Task requirements: Nothing but the lines from the line with "barium platinum arsenide" to the end of the records below should appear in the answer, each exactly as given.

>>>

First-principles data

C8H5ClIN3 [Pna21] / r2SCAN+rVV10 / mean Bader charge (C): 0.16 e / mean Bader charge (H): 0.10 e / mean Bader charge (N): -0.60 e / mean Bader charge (I): 0.26 e / mean Bader charge (Cl): -0.26 e
gadolinium bismuth oxide Gd3BiO7 [P-1] / r²SCAN / mean Bader charge (Gd): 2.18 e / mean Bader charge (Bi): 2.60 e / mean Bader charge (O): -1.30 e
DyZn5 intermetallic [P6/mmm] / r²SCAN / mean Bader charge (Dy): 1.53 e / mean Bader charge (Zn): -0.31 e
copper gold aluminum sulfide CuAuAl2S4 [I-42m] / r²SCAN / mean Bader charge (Cu): 0.54 e / mean Bader charge (Au): 0.16 e / mean Bader charge (Al): 2.33 e / mean Bader charge (S): -1.34 e
barium platinum arsenide BaPtAs2 [Cmcm] / r²SCAN / mean Bader charge (Ba): 1.32 e / mean Bader charge (Pt): -0.65 e / mean Bader charge (As): -0.34 e
thallium cobalt chromium fluoride TlCoCrF6 [Cm] / r2SCAN+U / mean Bader charge (Tl): 0.91 e / mean Bader charge (Co): 1.57 e / mean Bader charge (Cr): 2.07 e / mean Bader charge (F): -0.76 e
lithium cerium germanide Li2Ce2Ge3 [Cmcm] / r²SCAN / mean Bader charge (Li): 0.84 e / mean Bader charge (Ce): 1.38 e / mean Bader charge (Ge): -1.48 e
La2PtZn2 intermetallic [C2/m] / r²SCAN / mean Bader charge (La): 1.38 e / mean Bader charge (Pt): -1.60 e / mean Bader charge (Zn): -0.58 e
Ba12PtAu6 [R-3] / r²SCAN / mean Bader charge (Ba): 1.05 e / mean Bader charge (Pt): -1.92 e / mean Bader charge (Au): -1.78 e
rubidium sodium copper fluoride RbNaCuF6 [Ima2] / r²SCAN / mean Bader charge (Rb): 0.93 e / mean Bader charge (Na): 0.91 e / mean Bader charge (Cu): 1.81 e / mean Bader charge (F): -0.61 e
SrPd2Ag [R-3m] / r²SCAN / mean Bader charge (Sr): 1.37 e / mean Bader charge (Pd): -0.58 e / mean Bader charge (Ag): -0.21 e
TaFe5Al4 intermetallic [P4/mmm] / r²SCAN / mean Bader charge (Ta): 0.92 e / mean Bader charge (Fe): -1.38 e / mean Bader charge (Al): 1.50 e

<<<

Task output:
barium platinum arsenide BaPtAs2 [Cmcm] / r²SCAN / mean Bader charge (Ba): 1.32 e / mean Bader charge (Pt): -0.65 e / mean Bader charge (As): -0.34 e
thallium cobalt chromium fluoride TlCoCrF6 [Cm] / r2SCAN+U / mean Bader charge (Tl): 0.91 e / mean Bader charge (Co): 1.57 e / mean Bader charge (Cr): 2.07 e / mean Bader charge (F): -0.76 e
lithium cerium germanide Li2Ce2Ge3 [Cmcm] / r²SCAN / mean Bader charge (Li): 0.84 e / mean Bader charge (Ce): 1.38 e / mean Bader charge (Ge): -1.48 e
La2PtZn2 intermetallic [C2/m] / r²SCAN / mean Bader charge (La): 1.38 e / mean Bader charge (Pt): -1.60 e / mean Bader charge (Zn): -0.58 e
Ba12PtAu6 [R-3] / r²SCAN / mean Bader charge (Ba): 1.05 e / mean Bader charge (Pt): -1.92 e / mean Bader charge (Au): -1.78 e
rubidium sodium copper fluoride RbNaCuF6 [Ima2] / r²SCAN / mean Bader charge (Rb): 0.93 e / mean Bader charge (Na): 0.91 e / mean Bader charge (Cu): 1.81 e / mean Bader charge (F): -0.61 e
SrPd2Ag [R-3m] / r²SCAN / mean Bader charge (Sr): 1.37 e / mean Bader charge (Pd): -0.58 e / mean Bader charge (Ag): -0.21 e
TaFe5Al4 intermetallic [P4/mmm] / r²SCAN / mean Bader charge (Ta): 0.92 e / mean Bader charge (Fe): -1.38 e / mean Bader charge (Al): 1.50 e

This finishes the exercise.